** YOUR OBJECTIVE **
Should the word "learned" occur in a line of the records, copy that line.

** INFORMATION GIVEN **
First-principles data

crystal & space group & functional & volume [Å³/atom] \\
\hline
rhombohedral Pt$_4$Al$_3$Ge & R3 & GGA-PBEsol & 15 \\
hexagonal CoPd & P6$_3$/mmc & MACE-MPA-0 (machine-learned potential) & 13 \\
Computed values

With Boltzmann equation in PET-MAD, on a structure that the potential relaxed and DFT didn't, we obtain for AlScO3 (space group R3m, No. 160) (temperature: 300) a mean lattice thermal conductivity at 300 K by the Boltzmann equation in a learned potential of 19.07 W/(m K), a lattice thermal conductivity in its best direction at 300 K by the Boltzmann equation in a learned potential of 19.77 W/(m K), a lattice thermal conductivity in its worst direction at 300 K by the Boltzmann equation in a learned potential of 17.67 W/(m K), a ratio of the best direction's lattice thermal conductivity to the worst's at 300 K by the Boltzmann equation in a learned potential of 1.12, a mean lattice thermal conductivity with one isotope of each element at 300 K by the Boltzmann equation in a learned potential of 19.08 W/(m K) and a mean width of the phonons, as a share of their frequency, at 300 K by the Boltzmann equation in a learned potential of 2.0 %.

** EXERCISE RESULT **
hexagonal CoPd & P6$_3$/mmc & MACE-MPA-0 (machine-learned potential) & 13 \\
With Boltzmann equation in PET-MAD, on a structure that the potential relaxed and DFT didn't, we obtain for AlScO3 (space group R3m, No. 160) (temperature: 300) a mean lattice thermal conductivity at 300 K by the Boltzmann equation in a learned potential of 19.07 W/(m K), a lattice thermal conductivity in its best direction at 300 K by the Boltzmann equation in a learned potential of 19.77 W/(m K), a lattice thermal conductivity in its worst direction at 300 K by the Boltzmann equation in a learned potential of 17.67 W/(m K), a ratio of the best direction's lattice thermal conductivity to the worst's at 300 K by the Boltzmann equation in a learned potential of 1.12, a mean lattice thermal conductivity with one isotope of each element at 300 K by the Boltzmann equation in a learned potential of 19.08 W/(m K) and a mean width of the phonons, as a share of their frequency, at 300 K by the Boltzmann equation in a learned potential of 2.0 %.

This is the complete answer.